EXERCISE DESCRIPTION: Every line in the data must be transcribed exactly.

SOURCE INFORMATION:
Computed values

Within PET-MAD-S 1.6 (machine-learned potential), BeAu2F4 [I-42m, No. 121] (remark: without LO-TO splitting) is found to have a top zone-centre optical mode of 789 1/cm.
Within r²SCAN, BaY2N2 [I4/mmm, No. 139] (lattice fixed to that of BaY2O2) is found to have a calculated energy band gap of 0.0 eV.
Within MACE-MPA-0 (machine-learned potential), Mn2Ga5 [P4/mbm] (+1.2% biaxial strain in the (110) plane) is found to have a total energy per atom referenced to zero strain of 2.415 meV/atom and an average of the two in-plane principal stresses (tension taken as positive) of 2.078 GPa.
Within GFN1-xTB (tight binding), Sn3Si5 [Pmm2] is found to have a θ_D from the mean sound velocity of 287.9 K.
When As incorporated on the Si sublattice adjacent to a Si-site vacancy in α-quartz silicon(IV) oxide in P3221, no. 154 (charge 0, spin 1/2, about C1 symmetry, nucleus: O with 2 Si at 1.67 Å, part of the defect, 2.88 Å from the atom with the most spin) is calculated with HSE06, the isotropic ¹⁷O hyperfine coupling a is 0.59 MHz, the axial ¹⁷O hyperfine coupling b (A∥ = a + 2b) is -0.33 MHz, the quadrupole coupling eQVzz/h of ¹⁷O is -7.93 MHz, the field-gradient asymmetry η is 0.03 and the net spin on the atom (in its Voronoi cell) is -0.001 electrons. We ran PBEsol on HSE06 geometries on a Zr-site vacancy in monoclinic zirconium(IV) oxide (charge -1, spin 1/2, about C1 symmetry, nucleus: O with 3 Zr at 2.06 to 2.11 Å, 2.89 Å from the atom with the most spin) (remark: the state is in doubt) and found that its isotropic ¹⁷O hyperfine coupling a is -3.46 MHz, its axial ¹⁷O hyperfine coupling b (A∥ = a + 2b) is -3.25 MHz, its quadrupole coupling eQVzz/h of ¹⁷O is 0.81 MHz and its net spin on the atom (in its Voronoi cell) is 0.020 electrons. When Si incorporated on the Ga sublattice adjacent to a F interstitial defect in indium gallium zinc oxide (InGaZnO4) in P2/m, no. 10 (Ga and Zn ordered in rows, charge +1, spin 1/2, about C1 symmetry, nucleus: O with 1 Ga at 1.87 Å and 2 Zn at 1.96 to 2.05 Å, 2.25 Å from the atom with the most spin) is calculated with PBEsol on HSE06 geometries (remark: a lower, rearranged state exists), the isotropic ¹⁷O hyperfine coupling a is -58.8 MHz, the axial ¹⁷O hyperfine coupling b (A∥ = a + 2b) is -52.6 MHz, the quadrupole coupling eQVzz/h of ¹⁷O is -4.04 MHz and the net spin on the atom (in its Voronoi cell) is 0.332 electrons. We ran PBEsol on HSE06 geometries on C incorporated on the Al sublattice adjacent to a H interstitial defect in alpha-aluminum(III) oxide (charge +1, spin 1/2, about C1 symmetry, nucleus: O with 1 C at 1.40 Å and 1 Al at 1.99 Å, 1.4 Å from the atom with the most spin) (remark: this charge is never the stable one) and found that its isotropic ¹⁷O hyperfine coupling a is -14.2 MHz, its axial ¹⁷O hyperfine coupling b (A∥ = a + 2b) is -12.3 MHz, its quadrupole coupling eQVzz/h of ¹⁷O is -8.05 MHz and its net spin on the atom (in its Voronoi cell) is 0.064 electrons. When Mo incorporated on the Hf sublattice in monoclinic hafnium(IV) oxide in P21/c, no. 14 (charge -2, spin 1, about C1 symmetry, nucleus: O with 3 Hf at 2.07 to 2.12 Å, 2.65 Å from the atom with the most spin) is calculated with DD-PBE0 on HSE06 geometries (remark: this charge is never the stable one), the isotropic ¹⁷O hyperfine coupling a is -19.7 MHz, the axial ¹⁷O hyperfine coupling b (A∥ = a + 2b) is -2.82 MHz, the quadrupole coupling eQVzz/h of ¹⁷O is 1.53 MHz and the net spin on the atom (in its Voronoi cell) is 0.052 electrons. When Fe incorporated on the Hf sublattice in ordered Hf0.5Zr0.5O2 in Pc, no. 7 (polar orthorhombic phase, Hf and Zr in alternate (001) planes, charge -1, spin 5/2, about C1 symmetry, nucleus: O with 1 Fe at 2.10 Å, 2 Zr at 2.13 to 2.29 Å and 1 Hf at 2.23 Å, 2.1 Å from the atom with the most spin) is calculated with r2SCAN on HSE06 geometries (remark: in a test radical the isotropic part was over 25% off the all-electron value), the isotropic ¹⁷O hyperfine coupling a is -10.6 MHz and the axial ¹⁷O hyperfine coupling b (A∥ = a + 2b) is -2.48 MHz. When N incorporated on the O sublattice in monoclinic gallium sesquioxide (charge 0, spin 1/2, on the O site with 3 Ga at a mean 1.87 Å, about Cs symmetry, nucleus: O with 3 Ga at 1.84 to 1.95 Å, 2.95 Å from the atom with the most spin) is calculated with r2SCAN on HSE06 geometries (remark: in a test radical the isotropic part was over 25% off the all-electron value), the isotropic ¹⁷O hyperfine coupling a is -5.67 MHz and the axial ¹⁷O hyperfine coupling b (A∥ = a + 2b) is -5.13 MHz.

DFT results

formula	space group	method	density of states within about 0.4 eV of the Fermi energy [states/eV per atom]
Cu3AsS4	P-43m, cubic	r²SCAN+SOC	0.358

r2SCAN-L predicts that CaAg₂Ga (space group R3̄m, No. 166) has a DOS near E_F (about ±0.2 eV) of 0.386 states/eV per atom and an average v_F of 8.186 10⁵ m/s.
HSE06 predicts that Hf₂MoAg (space group Fm3̄m, No. 225) has a computed E_gap of 0.00 eV.
r2SCAN predicts that RbTaF₃ (space group Pm3̄m, No. 221) (-2.25% biaxial strain in the (001) plane, other dimensions held) has a ⟨d_NN⟩ of 2.290 angstrom, a minimum first-shell coordination distance d_min of F of 2.106 angstrom and a first-shell F bond distance (max.) of 2.154 angstrom.
PET-OMAD-S (machine-learned potential) predicts that In4Sb3N (space group P-43m) has an E_f of 0.10 eV/atom.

EXPECTED ANSWER:
Computed values

Within PET-MAD-S 1.6 (machine-learned potential), BeAu2F4 [I-42m, No. 121] (remark: without LO-TO splitting) is found to have a top zone-centre optical mode of 789 1/cm.
Within r²SCAN, BaY2N2 [I4/mmm, No. 139] (lattice fixed to that of BaY2O2) is found to have a calculated energy band gap of 0.0 eV.
Within MACE-MPA-0 (machine-learned potential), Mn2Ga5 [P4/mbm] (+1.2% biaxial strain in the (110) plane) is found to have a total energy per atom referenced to zero strain of 2.415 meV/atom and an average of the two in-plane principal stresses (tension taken as positive) of 2.078 GPa.
Within GFN1-xTB (tight binding), Sn3Si5 [Pmm2] is found to have a θ_D from the mean sound velocity of 287.9 K.
When As incorporated on the Si sublattice adjacent to a Si-site vacancy in α-quartz silicon(IV) oxide in P3221, no. 154 (charge 0, spin 1/2, about C1 symmetry, nucleus: O with 2 Si at 1.67 Å, part of the defect, 2.88 Å from the atom with the most spin) is calculated with HSE06, the isotropic ¹⁷O hyperfine coupling a is 0.59 MHz, the axial ¹⁷O hyperfine coupling b (A∥ = a + 2b) is -0.33 MHz, the quadrupole coupling eQVzz/h of ¹⁷O is -7.93 MHz, the field-gradient asymmetry η is 0.03 and the net spin on the atom (in its Voronoi cell) is -0.001 electrons. We ran PBEsol on HSE06 geometries on a Zr-site vacancy in monoclinic zirconium(IV) oxide (charge -1, spin 1/2, about C1 symmetry, nucleus: O with 3 Zr at 2.06 to 2.11 Å, 2.89 Å from the atom with the most spin) (remark: the state is in doubt) and found that its isotropic ¹⁷O hyperfine coupling a is -3.46 MHz, its axial ¹⁷O hyperfine coupling b (A∥ = a + 2b) is -3.25 MHz, its quadrupole coupling eQVzz/h of ¹⁷O is 0.81 MHz and its net spin on the atom (in its Voronoi cell) is 0.020 electrons. When Si incorporated on the Ga sublattice adjacent to a F interstitial defect in indium gallium zinc oxide (InGaZnO4) in P2/m, no. 10 (Ga and Zn ordered in rows, charge +1, spin 1/2, about C1 symmetry, nucleus: O with 1 Ga at 1.87 Å and 2 Zn at 1.96 to 2.05 Å, 2.25 Å from the atom with the most spin) is calculated with PBEsol on HSE06 geometries (remark: a lower, rearranged state exists), the isotropic ¹⁷O hyperfine coupling a is -58.8 MHz, the axial ¹⁷O hyperfine coupling b (A∥ = a + 2b) is -52.6 MHz, the quadrupole coupling eQVzz/h of ¹⁷O is -4.04 MHz and the net spin on the atom (in its Voronoi cell) is 0.332 electrons. We ran PBEsol on HSE06 geometries on C incorporated on the Al sublattice adjacent to a H interstitial defect in alpha-aluminum(III) oxide (charge +1, spin 1/2, about C1 symmetry, nucleus: O with 1 C at 1.40 Å and 1 Al at 1.99 Å, 1.4 Å from the atom with the most spin) (remark: this charge is never the stable one) and found that its isotropic ¹⁷O hyperfine coupling a is -14.2 MHz, its axial ¹⁷O hyperfine coupling b (A∥ = a + 2b) is -12.3 MHz, its quadrupole coupling eQVzz/h of ¹⁷O is -8.05 MHz and its net spin on the atom (in its Voronoi cell) is 0.064 electrons. When Mo incorporated on the Hf sublattice in monoclinic hafnium(IV) oxide in P21/c, no. 14 (charge -2, spin 1, about C1 symmetry, nucleus: O with 3 Hf at 2.07 to 2.12 Å, 2.65 Å from the atom with the most spin) is calculated with DD-PBE0 on HSE06 geometries (remark: this charge is never the stable one), the isotropic ¹⁷O hyperfine coupling a is -19.7 MHz, the axial ¹⁷O hyperfine coupling b (A∥ = a + 2b) is -2.82 MHz, the quadrupole coupling eQVzz/h of ¹⁷O is 1.53 MHz and the net spin on the atom (in its Voronoi cell) is 0.052 electrons. When Fe incorporated on the Hf sublattice in ordered Hf0.5Zr0.5O2 in Pc, no. 7 (polar orthorhombic phase, Hf and Zr in alternate (001) planes, charge -1, spin 5/2, about C1 symmetry, nucleus: O with 1 Fe at 2.10 Å, 2 Zr at 2.13 to 2.29 Å and 1 Hf at 2.23 Å, 2.1 Å from the atom with the most spin) is calculated with r2SCAN on HSE06 geometries (remark: in a test radical the isotropic part was over 25% off the all-electron value), the isotropic ¹⁷O hyperfine coupling a is -10.6 MHz and the axial ¹⁷O hyperfine coupling b (A∥ = a + 2b) is -2.48 MHz. When N incorporated on the O sublattice in monoclinic gallium sesquioxide (charge 0, spin 1/2, on the O site with 3 Ga at a mean 1.87 Å, about Cs symmetry, nucleus: O with 3 Ga at 1.84 to 1.95 Å, 2.95 Å from the atom with the most spin) is calculated with r2SCAN on HSE06 geometries (remark: in a test radical the isotropic part was over 25% off the all-electron value), the isotropic ¹⁷O hyperfine coupling a is -5.67 MHz and the axial ¹⁷O hyperfine coupling b (A∥ = a + 2b) is -5.13 MHz.

DFT results

formula	space group	method	density of states within about 0.4 eV of the Fermi energy [states/eV per atom]
Cu3AsS4	P-43m, cubic	r²SCAN+SOC	0.358

r2SCAN-L predicts that CaAg₂Ga (space group R3̄m, No. 166) has a DOS near E_F (about ±0.2 eV) of 0.386 states/eV per atom and an average v_F of 8.186 10⁵ m/s.
HSE06 predicts that Hf₂MoAg (space group Fm3̄m, No. 225) has a computed E_gap of 0.00 eV.
r2SCAN predicts that RbTaF₃ (space group Pm3̄m, No. 221) (-2.25% biaxial strain in the (001) plane, other dimensions held) has a ⟨d_NN⟩ of 2.290 angstrom, a minimum first-shell coordination distance d_min of F of 2.106 angstrom and a first-shell F bond distance (max.) of 2.154 angstrom.
PET-OMAD-S (machine-learned potential) predicts that In4Sb3N (space group P-43m) has an E_f of 0.10 eV/atom.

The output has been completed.